### Task requirements
If a line comes after the one containing "Mn3Al9Si (P63/mmc), Mo", leave it out; copy every line before it, and that line too, exactly as written, starting from the first line of the entries.

(Dataset items)

== Segment start ==

DFT results

orthorhombic Al2 Ta1 (Pnma), neutral O in an interstitial position (O_i), 24-site supercell; HISS; density of electronic states g(E) within roughly 0.4 eV on either side of the Fermi level 0.287 states/eV per atom
Ag1 Ti1 Zr1, thin (101)-oriented layer, thickness ≈ 10 Å, Zn substituted for the outermost Ag; optB88-vdW; electron work function 3.35 eV
tetragonal Cu1 Ni5 Te8 (I-4m2); BLYP; density of electronic states g(E) within roughly 0.4 eV on either side of the Fermi level 0.640 states/eV per atom
Mn3Al9Si (P63/mmc), Mo substituting for Mn, 1 in 6; SOGGA (remark: doubtful: the moment doesn't fit the electron count, so bands are partly filled on this k-mesh); theoretical HOMO-LUMO energy gap ΔEHL 0.000 eV
Fe4Ni (R-3m), (10-11) surface, 8.4 Å film; PBEsol; density of electronic states g(E) within roughly 0.2 eV on either side of the Fermi level 1.113 states/eV per atom; spin polarization near the Fermi level -44.90 %; largest local magnetic moment (spin contribution) 2.789 μ_B
monoclinic ordered Cs2S0.5Te0.25Se0.25 (C2/m); PBEsol (remark: doubtful: it relaxed to a cell whose proportions differ from the given one's by over 8%); conduction-band effective mass 0.33 m_e
paramontroseite vanadium(IV) oxide; PBEsol; density of electronic states g(E) within roughly 0.4 eV on either side of the Fermi level 0.511 states/eV per atom; spin polarization near the Fermi level 86.42 %; largest local magnetic moment (spin contribution) 0.839 μ_B
Ta4W4Mo3 (C2/m); PBEsol; Debye temperature from elastic wave velocities 342.5 K
orthorhombic Ge3 Mn2 Pd1 Sc3 (Amm2); r2SCAN (remark: not the ground state; doubtful); bulk modulus 101 GPa
orthorhombic Co1 Zn4 Zr1 (Pmma); r2SCAN+rVV10; ΔEf -0.19 eV/atom
trigonal ordered Hf0.5Zr0.5Sb0.5As0.5 (P-3m1); rev-vdW-DF2; density of electronic states g(E) within roughly 0.2 eV on either side of the Fermi level 0.263 states/eV per atom
Sc3ZrO (Pm-3m), neutral Sc-on-Zr antisite, 35-atom cell, from the pure elements; PBEsol; ΔEf -0.10 eV
KN3 (R-3m), (11-20) surface, 4.1 Å film; HSE06; theoretical smallest direct gap 5.085 eV
orthorhombic Sc3 Se1 (Pnma), La-for-Sc substitution (LaSc) (14-fold site), 1-in-24 replacement; rMS-RPBEl; density of electronic states g(E) within roughly 0.4 eV on either side of the Fermi level 0.974 states/eV per atom
orthorhombic AlVO4 (aluminium orthovanadate) (Cmcm), (110) slab, 4.5 Å thick film; PBEsol; surface energy σ 0.63 J/m2
In3Al5PAs7 (Cm), Ge substituting for Al (site 2 of 5), 1 in 15; MACE-MPA-0 (machine-learned potential); ΔE_sub 1.30 eV
hexagonal In1 Mg2 Ru1 (P63/mmc), Sn-for-In substitution (SnIn), 1-in-8 replacement; PBEsol+DMFT; largest long-lived d-shell local moment in the paramagnetic state 0.101 μ_B; largest equal-time local magnetic moment of any d shell 1.345 μ_B
monoclinic B2 Ba2 Mn1 O6(100) (C2/m), 12.5 Å thick film; r2SCAN+rVV10 (remark: not the ground state); ionization energy 2.72 eV
CrB (chromium monoboride), thin (100)-oriented layer, thickness ≈ 9 Å, Mo substituted for the outermost Cr; PBEsol; density of electronic states g(E) within roughly 0.2 eV on either side of the Fermi level 0.702 states/eV per atom
MgZnSe2 (Pmn21), (100) surface, 4.1 Å film; HSE06; mean nearest-neighbour distance 2.414 Å; slab thickness between the outermost nuclei 2.381 Å; separation of the closest pair of atoms 2.379 Å
trigonal Pt3 Se6 Ta1 Te2 (P3m1), neutral Te on the Pt site (TePt) (site 3 of 3), 36-site supercell; LDA; density of electronic states g(E) within roughly 0.4 eV on either side of the Fermi level 0.407 states/eV per atom
Sr2Rh4InAs3 (C222); HISS; density of electronic states g(E) within roughly 0.4 eV on either side of the Fermi level 0.354 states/eV per atom
NaMoF6 (Fm-3m), (001) surface, 4.2 Å film; HSE06; largest local magnetic moment (spin contribution) 0.600 μ_B
orthorhombic Cu1 I1 Mg1 P1 (Pmm2); LDA; density of electronic states g(E) within roughly 0.4 eV on either side of the Fermi level 0.465 states/eV per atom
Ir8 Mg1, thin (110)-oriented layer, around 12 Å thick, {100} surface in the parent cubic setting, substitutional Pt on the outermost Ir sites; HSE06; density of electronic states g(E) within roughly 0.2 eV on either side of the Fermi level 0.822 states/eV per atom
tetragonal C1 Sc5 Se4 (I4/m), S-for-Se substitution (SSe), 1-in-12 replacement; PBEsol; ΔE_sub -0.61 eV
LaCuZnGa2 (I-4m2), (100) surface, 8.5 Å film; r2SCAN; theoretical band gap 0.00 eV
BaCa3Sr2Fe2O12 (P-4); MS-PBEl (remark: doubtful: it includes the strain energy of another functional's geometry); ΔEf -1.97 eV/atom
trigonal P1 Pd6 Sn2 (P31m); r2SCAN; lattice parameter along the a axis 6.969 Å; lattice constant c 3.443 Å
BaSr2CaTe4 (P2/m), Se substituting for Te (next to 1 Ba, 2 Ca and 3 Sr), 1 in 16; DD-r2SCANH; theoretical largest gap near EF 2.899 eV; theoretical HOMO-LUMO energy gap ΔEHL 2.899 eV
orthorhombic Ga3 Pd1(100) (Cmcm), 8.5 Å thick film; r2SCAN; surface energy σ 0.89 J/m2
monoclinic Al1 Ga1 N1 Sb1(010) (Cc), 7.5 Å thick film; HSE06; theoretical band gap 1.17 eV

== Segment end ==

### Answer to this exercise
DFT results

orthorhombic Al2 Ta1 (Pnma), neutral O in an interstitial position (O_i), 24-site supercell; HISS; density of electronic states g(E) within roughly 0.4 eV on either side of the Fermi level 0.287 states/eV per atom
Ag1 Ti1 Zr1, thin (101)-oriented layer, thickness ≈ 10 Å, Zn substituted for the outermost Ag; optB88-vdW; electron work function 3.35 eV
tetragonal Cu1 Ni5 Te8 (I-4m2); BLYP; density of electronic states g(E) within roughly 0.4 eV on either side of the Fermi level 0.640 states/eV per atom
Mn3Al9Si (P63/mmc), Mo substituting for Mn, 1 in 6; SOGGA (remark: doubtful: the moment doesn't fit the electron count, so bands are partly filled on this k-mesh); theoretical HOMO-LUMO energy gap ΔEHL 0.000 eV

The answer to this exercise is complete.